All of the data below is to be printed again exactly.

____

Neural-network predictions (not calculations).

When CaSb3TeP3O15 (P42/n) is calculated with ML-r2SCAN meta-GGA, the electron band mass is 1.3 mₑ.
When 4H-SiC covered by amorphous Hf0.7La0.3O1.59N0.18 is calculated with ML-r2SCAN with hybrid band edges (remark: a learned potential made the glass; this method failed a lab check), the Ec(Hf0.7La0.3O1.59N0.18) - Ec(4H-SiC) is 0.5 eV.
We ran ML-r2SCAN meta-GGA on cobalt dissolved at low concentration in hexagonal Ti (No. 194) and found that its solution energy relative to the elemental solute is 0.6 eV.
When monoclinic La4CuTe8Mo4As (No. 10) is calculated with ML-r2SCAN+rVV10, the plasma frequency ωp is 1.3 eV.
We ran ML-r2SCAN+rVV10 with HSE06 band edges on anti-Ruddlesden–Popper Ca4Bi2O (001) contacted by orthorhombic NiGe (001) (remark: this method failed a lab check) and found that its n-SBH is 0.8 eV.
We ran ML-r2SCAN+rVV10 on a neutral Pd monovacancy (VPd) in trigonal palladium telluride PdTe5 (No. 164) (Pd-rich) and found that its defect formation enthalpy ΔHf is 1.9 eV.
When rhodium dissolved at low concentration in cubic Al (No. 229) is calculated with ML-r2SCAN meta-GGA, the solution energy relative to the elemental solute is -2.3 eV.
When amorphous Al–B–O (36 at.% Al, 4 at.% B and 60 at.% O) is calculated with ML-r2SCAN+rVV10 (remark: a learned potential made the glass), the formation energy is -3.1 eV/atom.
We ran ML-r2SCAN meta-GGA on amorphous Ti54B25Al10Mo11 (remark: a learned potential made the glass; the modulus is about 15% above a fully relaxed glass's) and found that its Young's modulus (Y) is 156 GPa.
When Fm-3m VH2(111) on Pnma Sr3SiO(010) is calculated with ML-r2SCAN+rVV10 with HSE06 band edges (remark: this method failed a lab check), the n-SBH is 0.9 eV.
When tetragonal Y2SiAs3 (No. 115) is calculated with ML-DFT (PBEsol), the estimated bandgap energy is 0.0 eV.
When BaTl2HgP2F12 (P21/c) is calculated with ML-r2SCAN+rVV10, the electron band mass is 1.1 mₑ.
We ran ML-r2SCAN with HSE06's shift on amorphous Si–Y–O–N (31.6 at.% Si, 7.9 at.% Y, 31.5 at.% O and 29 at.% N) (remark: a learned potential made the glass; this method failed a lab check) and found that its estimated optical band gap Eg from the Tauc plot is 4.8 eV.
When triclinic Hf7Ta2As2IrO24 (No. 1) is calculated with ML-r2SCAN+U, the electron band mass is 13 mₑ.
When Sm2Au2Cu (P4/mbm) is calculated with ML-r2SCAN+rVV10, the elastic shear modulus is 22 GPa.
When the orthorhombic lithium niobium oxide Li3NbO4 (110) surface (No. 31) is calculated with ML-DFT (PBEsol), the surface formation energy is 0.5 J/m^2.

____

Solution to the problem ::
Neural-network predictions (not calculations).

When CaSb3TeP3O15 (P42/n) is calculated with ML-r2SCAN meta-GGA, the electron band mass is 1.3 mₑ.
When 4H-SiC covered by amorphous Hf0.7La0.3O1.59N0.18 is calculated with ML-r2SCAN with hybrid band edges (remark: a learned potential made the glass; this method failed a lab check), the Ec(Hf0.7La0.3O1.59N0.18) - Ec(4H-SiC) is 0.5 eV.
We ran ML-r2SCAN meta-GGA on cobalt dissolved at low concentration in hexagonal Ti (No. 194) and found that its solution energy relative to the elemental solute is 0.6 eV.
When monoclinic La4CuTe8Mo4As (No. 10) is calculated with ML-r2SCAN+rVV10, the plasma frequency ωp is 1.3 eV.
We ran ML-r2SCAN+rVV10 with HSE06 band edges on anti-Ruddlesden–Popper Ca4Bi2O (001) contacted by orthorhombic NiGe (001) (remark: this method failed a lab check) and found that its n-SBH is 0.8 eV.
We ran ML-r2SCAN+rVV10 on a neutral Pd monovacancy (VPd) in trigonal palladium telluride PdTe5 (No. 164) (Pd-rich) and found that its defect formation enthalpy ΔHf is 1.9 eV.
When rhodium dissolved at low concentration in cubic Al (No. 229) is calculated with ML-r2SCAN meta-GGA, the solution energy relative to the elemental solute is -2.3 eV.
When amorphous Al–B–O (36 at.% Al, 4 at.% B and 60 at.% O) is calculated with ML-r2SCAN+rVV10 (remark: a learned potential made the glass), the formation energy is -3.1 eV/atom.
We ran ML-r2SCAN meta-GGA on amorphous Ti54B25Al10Mo11 (remark: a learned potential made the glass; the modulus is about 15% above a fully relaxed glass's) and found that its Young's modulus (Y) is 156 GPa.
When Fm-3m VH2(111) on Pnma Sr3SiO(010) is calculated with ML-r2SCAN+rVV10 with HSE06 band edges (remark: this method failed a lab check), the n-SBH is 0.9 eV.
When tetragonal Y2SiAs3 (No. 115) is calculated with ML-DFT (PBEsol), the estimated bandgap energy is 0.0 eV.
When BaTl2HgP2F12 (P21/c) is calculated with ML-r2SCAN+rVV10, the electron band mass is 1.1 mₑ.
We ran ML-r2SCAN with HSE06's shift on amorphous Si–Y–O–N (31.6 at.% Si, 7.9 at.% Y, 31.5 at.% O and 29 at.% N) (remark: a learned potential made the glass; this method failed a lab check) and found that its estimated optical band gap Eg from the Tauc plot is 4.8 eV.
When triclinic Hf7Ta2As2IrO24 (No. 1) is calculated with ML-r2SCAN+U, the electron band mass is 13 mₑ.
When Sm2Au2Cu (P4/mbm) is calculated with ML-r2SCAN+rVV10, the elastic shear modulus is 22 GPa.
When the orthorhombic lithium niobium oxide Li3NbO4 (110) surface (No. 31) is calculated with ML-DFT (PBEsol), the surface formation energy is 0.5 J/m^2.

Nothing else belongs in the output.